• [Assignment] Using the records below, transcribe word for word the stretch from the line that contains "Fe 1.411 5.978 10.902" through the line that contains "Fe 2.829 9.288 14.282", both end lines included, and nothing else.

(Saved entries)

================================

Relaxed surfaces of Fe3Ni (P63/mmc)

Miller indices refer to the conventional cell with roughly a = 5.1 Å, c = 4.2 Å. A slab's termination, or an adsorbate's site, needn't be the most stable one. Unless it was free, the lattice is the bulk crystal's, which may come from another functional.

A (0001) slab (18 Fe and 6 Ni atoms, net moment 56.4 μB), relaxed in r2SCAN:
24
Lattice="5.02 0 0 -2.51 4.3475 0 0 0 24.9433" pbc="T T F"
Fe 0 1.458 7.079
Fe -1.247 3.618 7.079
Fe 1.247 3.618 7.079
Ni 2.51 1.449 7.173
Fe 1.271 0.734 9.24
Fe 3.749 0.734 9.24
Ni 0 2.898 9.217
Fe 2.51 2.879 9.24
Ni 2.51 1.449 11.408
Fe 0 1.476 11.389
Fe -1.232 3.609 11.389
Fe 1.232 3.609 11.389
Ni 0 2.898 13.535
Fe 1.278 0.738 13.554
Fe 3.742 0.738 13.554
Fe 2.51 2.871 13.554
Ni 2.51 1.449 15.726
Fe 0 1.468 15.703
Fe -1.239 3.613 15.703
Fe 1.239 3.613 15.703
Ni 0 2.898 17.77
Fe 1.263 0.729 17.864
Fe 3.757 0.729 17.864
Fe 2.51 2.889 17.864

A (30-31) slab (48 Fe and 16 Ni atoms, net moment 150.2 μB), relaxed in r2SCAN:
64
Lattice="5.02 0 0 2.51 13.6735 0 0 0 24.4447" pbc="T T F"
Fe 5.02 0.477 7.033
Ni 2.51 0.792 7.195
Fe 1.242 2.804 7.442
Fe 3.778 2.804 7.442
Fe 5.02 11.973 7.798
Fe 3.772 9.652 7.882
Fe 6.268 9.652 7.882
Ni 2.51 11.79 7.941
Fe 5.02 4.802 8.268
Ni 2.51 4.757 8.4
Fe 3.76 6.932 8.626
Fe 6.28 6.932 8.626
Fe 1.215 0.006 9.087
Fe 3.805 0.006 9.087
Ni 5.02 2.162 9.321
Fe 2.51 2.131 9.511
Ni 2.51 8.776 9.77
Fe 5.02 8.815 9.771
Fe 3.745 11.052 9.973
Fe 6.295 11.052 9.973
Fe 1.212 4.069 10.357
Fe 3.808 4.069 10.357
Ni 5.02 6.266 10.587
Fe 2.51 6.217 10.717
Fe 5.02 12.97 11.021
Ni 2.51 12.903 11.129
Fe 1.212 1.428 11.416
Fe 3.808 1.428 11.416
Fe 3.798 8.115 11.765
Fe 6.242 8.115 11.765
Ni 5.02 10.311 11.95
Fe 2.51 10.259 12.088
Fe 2.51 3.365 12.356
Ni 5.02 3.313 12.494
Fe 1.222 5.509 12.679
Fe 3.798 5.509 12.679
Fe 3.808 12.196 13.028
Fe 6.232 12.196 13.028
Ni 2.51 0.721 13.316
Fe 5.02 0.654 13.423
Fe 2.51 7.407 13.728
Ni 5.02 7.358 13.858
Fe 3.808 9.554 14.088
Fe 6.232 9.554 14.088
Fe 1.275 2.572 14.471
Fe 3.745 2.572 14.471
Ni 2.51 4.848 14.675
Fe 5.02 4.809 14.674
Fe 2.51 11.493 14.934
Ni 5.02 11.461 15.124
Fe 3.805 13.618 15.358
Fe 6.235 13.618 15.358
Fe 1.26 6.692 15.819
Fe 3.76 6.692 15.819
Ni 2.51 8.867 16.044
Fe 5.02 8.822 16.177
Ni 2.51 1.833 16.504
Fe 5.02 1.651 16.647
Fe 1.248 3.972 16.563
Fe 3.772 3.972 16.563
Fe 3.778 10.819 17.003
Fe 6.262 10.819 17.003
Ni 2.51 12.831 17.25
Fe 5.02 13.147 17.412

A (10-13) slab (48 Fe and 16 Ni atoms, net moment 149.7 μB), relaxed in r2SCAN:
64
Lattice="5.02 0 0 2.51 13.7396 0 0 0 24.8596" pbc="T T F"
Fe 5.954 10.781 7.412
Fe 3.489 10.9 7.361
Fe 4.911 2.805 7.673
Ni 2.38 2.517 7.772
Fe 4.789 8.683 7.909
Ni 2.321 8.762 7.966
Fe 1.181 0.54 8.24
Fe 3.734 0.61 8.258
Fe 3.486 6.581 8.476
Fe 6.018 6.651 8.508
Ni 2.415 12.27 8.929
Fe 4.983 12.335 9.02
Fe 2.099 4.489 9.112
Ni 4.67 4.608 9.18
Fe 3.927 10.212 9.612
Fe 6.393 10.159 9.677
Fe 0.782 2.364 9.862
Fe 3.36 2.487 9.912
Ni 5.068 7.995 10.282
Fe 2.631 8.086 10.27
Fe 4.701 0.275 10.578
Ni 2.267 0.392 10.56
Fe 1.411 5.978 10.902
Fe 3.88 5.951 10.956
Fe 3.455 11.976 11.249
Fe 5.928 11.919 11.279
Ni 2.5 3.857 11.622
Fe 5.082 3.934 11.6
Fe 4.862 9.781 11.92
Ni 2.43 9.889 11.901
Fe 1.4 1.799 12.281
Fe 3.958 1.849 12.26
Fe 3.572 7.714 12.599
Fe 6.13 7.764 12.578
Fe 5.178 13.522 12.94
Ni 2.59 13.414 12.958
Ni 5.03 5.707 13.237
Fe 2.448 5.629 13.26
Fe 6.585 11.327 13.611
Fe 4.112 11.384 13.581
Fe 3.65 3.612 13.904
Fe 1.099 3.585 13.957
Ni 5.263 9.172 14.3
Fe 2.829 9.288 14.282
Fe 4.899 1.478 14.59
Ni 2.463 1.569 14.578
Fe 4.17 7.076 14.948
Fe 1.728 7.2 14.998
Fe 3.647 13.144 15.183
Fe 6.113 13.091 15.248
Ni 2.86 4.955 15.68
Fe 5.431 5.074 15.747
Fe 5.057 10.968 15.84
Ni 2.605 11.033 15.931
Fe 1.512 2.912 16.352
Fe 4.044 2.982 16.384
Fe 3.796 8.954 16.602
Fe 6.349 9.023 16.619
Ni 0.189 0.802 16.894
Fe 2.741 0.88 16.951
Ni 5.15 7.047 17.088
Fe 2.619 6.758 17.186
Fe 4.086 12.522 17.447
Fe 6.551 12.403 17.498

A (10-12) slab (36 Fe and 12 Ni atoms, net moment 112.3 μB), relaxed in r2SCAN:
48
Lattice="5.02 0 0 0 9.7096 0 0 0 25.1291" pbc="T T F"
Ni 0 8.339 7.414
Fe 2.51 8.589 7.354
Fe 1.259 3.201 7.644
Fe 3.761 3.201 7.644
Fe 0 1.027 8.217
Fe 1.241 6.447 8.223
Fe 3.779 6.447 8.223
Ni 2.51 1.197 8.405
Ni 2.51 4.611 9.164
Fe 0 4.463 9.265
Fe 1.23 8.981 9.39
Fe 3.79 8.981 9.39
Fe 1.277 2.491 10.101
Fe 3.743 2.491 10.101
Ni 0 6.969 10.339
Fe 2.51 7.108 10.27
Ni 0 0.661 11.031
Fe 2.51 0.503 11.117
Fe 1.303 5.143 11.256
Fe 3.717 5.143 11.256
Fe 1.207 8.34 12.041
Fe 3.813 8.34 12.041
Fe 0 3.258 12.104
Ni 2.51 3.099 12.177
Fe 0 6.358 13.025
Ni 2.51 6.517 12.953
Fe 1.207 1.276 13.088
Fe 3.813 1.276 13.088
Fe 1.303 4.473 13.873
Fe 3.717 4.473 13.873
Fe 2.51 9.113 14.012
Ni 0 8.955 14.098
Ni 0 2.648 14.79
Fe 2.51 2.508 14.859
Fe 1.277 7.126 15.028
Fe 3.743 7.126 15.028
Fe 1.23 0.635 15.739
Fe 3.79 0.635 15.739
Fe 0 5.153 15.865
Ni 2.51 5.005 15.965
Ni 2.51 8.419 16.724
Fe 1.241 3.169 16.906
Fe 3.779 3.169 16.906
Fe 0 8.589 16.912
Fe 1.259 6.415 17.485
Fe 3.761 6.415 17.485
Ni 0 1.278 17.715
Fe 2.51 1.028 17.775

================================

• [Answer to this problem]
Fe 1.411 5.978 10.902
Fe 3.88 5.951 10.956
Fe 3.455 11.976 11.249
Fe 5.928 11.919 11.279
Ni 2.5 3.857 11.622
Fe 5.082 3.934 11.6
Fe 4.862 9.781 11.92
Ni 2.43 9.889 11.901
Fe 1.4 1.799 12.281
Fe 3.958 1.849 12.26
Fe 3.572 7.714 12.599
Fe 6.13 7.764 12.578
Fe 5.178 13.522 12.94
Ni 2.59 13.414 12.958
Ni 5.03 5.707 13.237
Fe 2.448 5.629 13.26
Fe 6.585 11.327 13.611
Fe 4.112 11.384 13.581
Fe 3.65 3.612 13.904
Fe 1.099 3.585 13.957
Ni 5.263 9.172 14.3
Fe 2.829 9.288 14.282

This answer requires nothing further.